REQUIRED WORK → Write out all the data below exactly.

GIVEN ENTRIES →

= Beginning of Section =

Computed values

We ran rev-vdW-DF2 on BH3 adsorbate on TiN(111) capped with a saturated NH layer in place of the next N layer (intact molecule, surface coverage 1.08 nm^-2) (remark: an idealized termination; a bond of the surface opens) and found that its shortest bond length between an B atom of the adsorbate and an N atom of the surface is 1.56 angstrom.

DFT results

## Ca$_{5}$Mg (P4/mmm, tetragonal)
DFT (LDA) results
E$_{f}$: -0.04 eV/atom

## Sr$_{3}$Pd$_{2}$As$_{3}$ (Cmcm, orthorhombic)
DFT (r2SCAN) results
E$_{f}$: -1.12 eV/atom

## In$_{3}$Te$_{2}$ (R-3m, rhombohedral)
DFT (r2SCAN) results
remark: doubtful: it includes the strain energy of another functional's geometry
E$_{f}$: -0.34 eV/atom

## Al$_{4}$TeS$_{3}$ (Pm-3m, cubic)
MS2 results
remark: doubtful: it includes the strain energy of another functional's geometry
E$_{f}$: -0.39 eV/atom

## In$_{2}$NSb (Pmc2$_{1}$, orthorhombic)
LAK results
remark: doubtful: it includes the strain energy of another functional's geometry
E$_{f}$: 0.02 eV/atom

## SnSiO$_{4}$ (Cc, monoclinic)
MACE-MPA-0+D3(BJ) (machine-learned potential) results
E$_{f}$: -2.22 eV/atom

## MoW$_{3}$Os$_{2}$Te$_{8}$ (P1, triclinic)
DFT (r2SCAN) results
E$_{f}$: -0.19 eV/atom

## MgHf$_{2}$O$_{5}$ (Cmcm, orthorhombic)
LAK results
remark: doubtful: it includes the strain energy of another functional's geometry
E$_{f}$: -3.70 eV/atom

## Cs2KI3 (P-3m1)
PET-OMat-S (machine-learned potential) results
E$_{f}$: -1.64 eV/atom

## Mo$_{2}$Re$_{2}$S$_{5}$Te$_{3}$ (Pm, monoclinic)
r²SCAN+rVV10+SOC results
remark: doubtful: it includes the strain energy of another functional's geometry
E$_{f}$: -0.48 eV/atom

## CaTl$_{2}$Br$_{4}$ (C2/m, monoclinic)
DFT (r2SCAN) results
E$_{f}$: -1.66 eV/atom

## Y$_{3}$Fe$_{4}$Ga$_{4}$ (I-43m, cubic)
hybrid DFT (HSE06) results
remark: doubtful: it includes the strain energy of another functional's geometry
E$_{f}$: -0.19 eV/atom

## ScPt3Al2 (P63/mmc)
DFT (r2SCAN) results
E$_{f}$: -1.25 eV/atom

## Na$_{2}$HfI$_{6}$ (R-3, rhombohedral), nanosheet, 1 layer thick
rev-vdW-DF2 results
E$_{f}$: -1.31 eV/atom

## TiTaW$_{2}$ (Imm2, orthorhombic)
PET-OMat-S (machine-learned potential) results
E$_{f}$: -0.06 eV/atom

## Hf$_{2}$Au$_{2}$In (P4$_{2}$/mnm, tetragonal)
r²SCAN+rVV10 results
E$_{f}$: -0.53 eV/atom

## Hf$_{4}$Ru$_{5}$Sn (P4/mmm, tetragonal)
DFT (PBEsol) results
E$_{f}$: -0.66 eV/atom

## NiCu$_{2}$Si (I-4m2, tetragonal)
DFT (PBEsol) results
E$_{f}$: -0.24 eV/atom

## NbV$_{2}$Ir$_{5}$ (Amm2, orthorhombic)
DFT (LDA) results
remark: doubtful: it includes the strain energy of another functional's geometry
E$_{f}$: -0.51 eV/atom

## Mg$_{3}$Zn$_{2}$In (P4/mmm, tetragonal)
PBEsol+D3(BJ) results
remark: doubtful: it includes the strain energy of another functional's geometry
E$_{f}$: -0.08 eV/atom

## Cs$_{2}$KRbSe$_{6}$ (Cm, monoclinic)
hybrid DFT (HSE06) results
E$_{f}$: -0.91 eV/atom

## Ca$_{2}$IrPtSn$_{4}$ (Amm2, orthorhombic)
WC results
remark: doubtful: it includes the strain energy of another functional's geometry
E$_{f}$: -0.69 eV/atom

## Ba2YSnO6 (Fm-3m, no. 225)
MACE-MPA-0 (machine-learned potential) results
E$_{f}$: -2.65 eV/atom

## Sr2Ir2Si5Ge (Amm2)
DFT (PBEsol) results
E$_{f}$: -0.65 eV/atom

= End of Section =

EXERCISE RESPONSE →
Computed values

We ran rev-vdW-DF2 on BH3 adsorbate on TiN(111) capped with a saturated NH layer in place of the next N layer (intact molecule, surface coverage 1.08 nm^-2) (remark: an idealized termination; a bond of the surface opens) and found that its shortest bond length between an B atom of the adsorbate and an N atom of the surface is 1.56 angstrom.

DFT results

## Ca$_{5}$Mg (P4/mmm, tetragonal)
DFT (LDA) results
E$_{f}$: -0.04 eV/atom

## Sr$_{3}$Pd$_{2}$As$_{3}$ (Cmcm, orthorhombic)
DFT (r2SCAN) results
E$_{f}$: -1.12 eV/atom

## In$_{3}$Te$_{2}$ (R-3m, rhombohedral)
DFT (r2SCAN) results
remark: doubtful: it includes the strain energy of another functional's geometry
E$_{f}$: -0.34 eV/atom

## Al$_{4}$TeS$_{3}$ (Pm-3m, cubic)
MS2 results
remark: doubtful: it includes the strain energy of another functional's geometry
E$_{f}$: -0.39 eV/atom

## In$_{2}$NSb (Pmc2$_{1}$, orthorhombic)
LAK results
remark: doubtful: it includes the strain energy of another functional's geometry
E$_{f}$: 0.02 eV/atom

## SnSiO$_{4}$ (Cc, monoclinic)
MACE-MPA-0+D3(BJ) (machine-learned potential) results
E$_{f}$: -2.22 eV/atom

## MoW$_{3}$Os$_{2}$Te$_{8}$ (P1, triclinic)
DFT (r2SCAN) results
E$_{f}$: -0.19 eV/atom

## MgHf$_{2}$O$_{5}$ (Cmcm, orthorhombic)
LAK results
remark: doubtful: it includes the strain energy of another functional's geometry
E$_{f}$: -3.70 eV/atom

## Cs2KI3 (P-3m1)
PET-OMat-S (machine-learned potential) results
E$_{f}$: -1.64 eV/atom

## Mo$_{2}$Re$_{2}$S$_{5}$Te$_{3}$ (Pm, monoclinic)
r²SCAN+rVV10+SOC results
remark: doubtful: it includes the strain energy of another functional's geometry
E$_{f}$: -0.48 eV/atom

## CaTl$_{2}$Br$_{4}$ (C2/m, monoclinic)
DFT (r2SCAN) results
E$_{f}$: -1.66 eV/atom

## Y$_{3}$Fe$_{4}$Ga$_{4}$ (I-43m, cubic)
hybrid DFT (HSE06) results
remark: doubtful: it includes the strain energy of another functional's geometry
E$_{f}$: -0.19 eV/atom

## ScPt3Al2 (P63/mmc)
DFT (r2SCAN) results
E$_{f}$: -1.25 eV/atom

## Na$_{2}$HfI$_{6}$ (R-3, rhombohedral), nanosheet, 1 layer thick
rev-vdW-DF2 results
E$_{f}$: -1.31 eV/atom

## TiTaW$_{2}$ (Imm2, orthorhombic)
PET-OMat-S (machine-learned potential) results
E$_{f}$: -0.06 eV/atom

## Hf$_{2}$Au$_{2}$In (P4$_{2}$/mnm, tetragonal)
r²SCAN+rVV10 results
E$_{f}$: -0.53 eV/atom

## Hf$_{4}$Ru$_{5}$Sn (P4/mmm, tetragonal)
DFT (PBEsol) results
E$_{f}$: -0.66 eV/atom

## NiCu$_{2}$Si (I-4m2, tetragonal)
DFT (PBEsol) results
E$_{f}$: -0.24 eV/atom

## NbV$_{2}$Ir$_{5}$ (Amm2, orthorhombic)
DFT (LDA) results
remark: doubtful: it includes the strain energy of another functional's geometry
E$_{f}$: -0.51 eV/atom

## Mg$_{3}$Zn$_{2}$In (P4/mmm, tetragonal)
PBEsol+D3(BJ) results
remark: doubtful: it includes the strain energy of another functional's geometry
E$_{f}$: -0.08 eV/atom

## Cs$_{2}$KRbSe$_{6}$ (Cm, monoclinic)
hybrid DFT (HSE06) results
E$_{f}$: -0.91 eV/atom

## Ca$_{2}$IrPtSn$_{4}$ (Amm2, orthorhombic)
WC results
remark: doubtful: it includes the strain energy of another functional's geometry
E$_{f}$: -0.69 eV/atom

## Ba2YSnO6 (Fm-3m, no. 225)
MACE-MPA-0 (machine-learned potential) results
E$_{f}$: -2.65 eV/atom

## Sr2Ir2Si5Ge (Amm2)
DFT (PBEsol) results
E$_{f}$: -0.65 eV/atom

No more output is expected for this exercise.